### The task
Beginning with the first line of the data below, extract each line up to and including the one containing "gas-phase reaction TaCl5(PH3)". Copy them exactly and add nothing.
(Beginning of Available data)
DFT results

Crystal & Method & Remark & Result \\
\hline
gas-phase reaction Te(NMe2)2 → Te(NMe2) + NMe2 & a collision-limit estimate on r²SCAN-D4//PBE0-D3(BJ) & not checked against measurements & upper limit of log10 k∞ (k∞ in s⁻¹) at 200 °C 3.7; upper limit of log10 k∞ (k∞ in s⁻¹) at 300 °C 6.5; upper limit of log10 k∞ (k∞ in s⁻¹) at 400 °C 8.5 \\
gas-phase reaction TaCl5(PH3) → TaCl5 + PH3 & a collision-limit estimate on PBE0-D3(BJ) & not checked against measurements & upper limit of log10 k∞ (k∞ in s⁻¹) at 200 °C 10.2; upper limit of log10 k∞ (k∞ in s⁻¹) at 300 °C 11.4; upper limit of log10 k∞ (k∞ in s⁻¹) at 400 °C 12.3 \\
gas-phase reaction HfCp2(OtBu)2 → HfCp2(OtBu) + OtBu & a collision-limit estimate on ωB97M(2)//PBE0-D3(BJ) & not checked against measurements & upper limit of log10 k∞ (k∞ in s⁻¹) at 200 °C -26.6; upper limit of log10 k∞ (k∞ in s⁻¹) at 300 °C -18.3; upper limit of log10 k∞ (k∞ in s⁻¹) at 400 °C -12.5 \\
(End of Available data)
### Result
DFT results

Crystal & Method & Remark & Result \\
\hline
gas-phase reaction Te(NMe2)2 → Te(NMe2) + NMe2 & a collision-limit estimate on r²SCAN-D4//PBE0-D3(BJ) & not checked against measurements & upper limit of log10 k∞ (k∞ in s⁻¹) at 200 °C 3.7; upper limit of log10 k∞ (k∞ in s⁻¹) at 300 °C 6.5; upper limit of log10 k∞ (k∞ in s⁻¹) at 400 °C 8.5 \\
gas-phase reaction TaCl5(PH3) → TaCl5 + PH3 & a collision-limit estimate on PBE0-D3(BJ) & not checked against measurements & upper limit of log10 k∞ (k∞ in s⁻¹) at 200 °C 10.2; upper limit of log10 k∞ (k∞ in s⁻¹) at 300 °C 11.4; upper limit of log10 k∞ (k∞ in s⁻¹) at 400 °C 12.3 \\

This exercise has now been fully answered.